AIM OF THE TASK: Transcribe word for word the lines below from the line with "Answer: computed bandgap 0.00 eV" through the line with "0.468 states/eV per atom", ends included.

** Opening INFORMATION PROVIDED block **

Task: estimate the HSE06 result for Ag_Au in YAuSi in P31m (1 out of 9).
Answer: density of states within about 0.4 eV of the Fermi energy 0.133 states/eV per atom

Q: What does r2SCAN give for a sheet of LiH2N?
A: The ionisation energy is 4.61 eV.

Q: What does HSE06 give for NaAlSn₂O₆ in R3?
A: The electron band mass is 0.30 m_0.

Task: estimate the mBEEF result for Ba₅P₄ (001) in Cmce (film thickness 16.7 Å).
Answer: electron affinity χ 1.32 eV

Q: What does SCAN+rVV10 give for Na3Li2RuO4 in C2 (remark: doubtful: it includes the strain energy of another functional's geometry)?
A: The E_mix (ref. Li₅RuO₄ and Na₅RuO₄, both C2/m) is 64.16 meV/atom.

Q: What does SG4 give for Pd₅Au₄Ag₂ in P1̄?
A: The density of states within about 0.4 eV of the Fermi energy is 0.730 states/eV per atom.

Q: What does SevenNet-0 (machine-learned potential) give for SrCaAg (100) in I4mm (film thickness 7.6 Å)?
A: The surface energy γ is 0.35 J/m2.

Task: estimate the HSE06 result for neutral V_Ta in Ta₄NiAl in P4/mcc (24-site supercell).
Answer: density of states within about 0.4 eV of the Fermi energy 0.568 states/eV per atom

Task: estimate the HSE06 result for SrCaNF (112̄0) in R3m (film thickness 5.4 Å).
Answer: mean nearest-neighbour distance 2.329 Å, z_max − z_min of the slab's atomic positions 3.744 Å and shortest interatomic contact 2.238 Å

Q: What does PBEsol give for Co₂Fe (101) in I4/mcm (film thickness 8.6 Å)?
A: The mean nearest-neighbour distance is 2.289 Å, the z_max − z_min of the slab's atomic positions is 7.832 Å and the shortest interatomic contact is 2.236 Å.

Task: estimate the HSE06 result for Nb₂WMo₈ (100) in C2/m (film thickness 7.8 Å).
Answer: computed bandgap 0.00 eV

Q: What does HSE06 give for the (11-20) surface of InAl3P2As2 in R3m (4.0 Å film)?
A: The electron affinity χ is 3.46 eV.

Task: estimate the PBEsol+DMFT result for Hf₂VC₃ (110) in I4/mmm (film thickness 4.5 Å).
Answer: largest local d moment surviving at long times in the paramagnet 0.170 μB, largest instantaneous d-electron local moment 1.752 μB and m*/m_band 1.131

Q: What does r2SCAN give for Bi_Pb (site 2 of 2) in lead monoxide in P2₁2₁2₁ (1 out of 16)?
A: The cell parameter a is 5.308 Å, the lattice constant b is 5.512 Å, the c is 10.72 Å, the mean dopant-site bond length (CN = 3) is 2.138 Å and the relative variation of the volume per atom is -1.030 %.

Task: estimate the PBEsol result for fluorite-type PtSn₂ (311) in Fm3̄m (film thickness 3.9 Å).
Answer: surface energy γ 0.99 J/m2

Q: What does PBEsol give for VRuNi₂Si₅ in Imm2?
A: The density of states within about 0.4 eV of the Fermi energy is 0.324 states/eV per atom.

Q: What does r2SCAN give for In₃P₂As in Pmm2?
A: The V/N is 26.6 Å^3/atom.

Task: estimate the HSE06 result for Ga_Sn in Ba₃Rh₄Sn₄ in I4̄2m (1 out of 12).
Answer: density of states within about 0.4 eV of the Fermi energy 0.468 states/eV per atom

Q: What does r2SCAN give for the (111) surface of Cs2UBr6 in Fm-3m (19.1 Å film) (remark: doubtful)?
A: The density of states within about 0.2 eV of the Fermi energy is 0.377 states/eV per atom and the electron spin polarization in an energy window around EF is 100 %.

Q: What does EAM (force field) give for ZrCo2Al in Fm-3m?
A: The V/N is 14.9 Å^3/atom.

Q: What does r2SCAN give for CsRbS₂ in Imm2?
A: The heat of formation is -1.12 eV/atom.

Q: What does LDA give for Lu_Au in A15 V₃Au (Lu doping level: 25%)?
A: The density of states within about 0.4 eV of the Fermi energy is 1.336 states/eV per atom.

Task: estimate the PBEsol result for the (001) surface of wolframite-type MgWO4 in P2/c (4.9 Å film).
Answer: ionisation energy 7.78 eV

Q: What does r2SCAN give for LaCoN₃ (100) in P1̄ (film thickness 4.0 Å)?
A: The ionisation energy is 3.05 eV.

** Closing INFORMATION PROVIDED block **

ANSWER TO THIS TASK:
Answer: computed bandgap 0.00 eV

Q: What does HSE06 give for the (11-20) surface of InAl3P2As2 in R3m (4.0 Å film)?
A: The electron affinity χ is 3.46 eV.

Task: estimate the PBEsol+DMFT result for Hf₂VC₃ (110) in I4/mmm (film thickness 4.5 Å).
Answer: largest local d moment surviving at long times in the paramagnet 0.170 μB, largest instantaneous d-electron local moment 1.752 μB and m*/m_band 1.131

Q: What does r2SCAN give for Bi_Pb (site 2 of 2) in lead monoxide in P2₁2₁2₁ (1 out of 16)?
A: The cell parameter a is 5.308 Å, the lattice constant b is 5.512 Å, the c is 10.72 Å, the mean dopant-site bond length (CN = 3) is 2.138 Å and the relative variation of the volume per atom is -1.030 %.

Task: estimate the PBEsol result for fluorite-type PtSn₂ (311) in Fm3̄m (film thickness 3.9 Å).
Answer: surface energy γ 0.99 J/m2

Q: What does PBEsol give for VRuNi₂Si₅ in Imm2?
A: The density of states within about 0.4 eV of the Fermi energy is 0.324 states/eV per atom.

Q: What does r2SCAN give for In₃P₂As in Pmm2?
A: The V/N is 26.6 Å^3/atom.

Task: estimate the HSE06 result for Ga_Sn in Ba₃Rh₄Sn₄ in I4̄2m (1 out of 12).
Answer: density of states within about 0.4 eV of the Fermi energy 0.468 states/eV per atom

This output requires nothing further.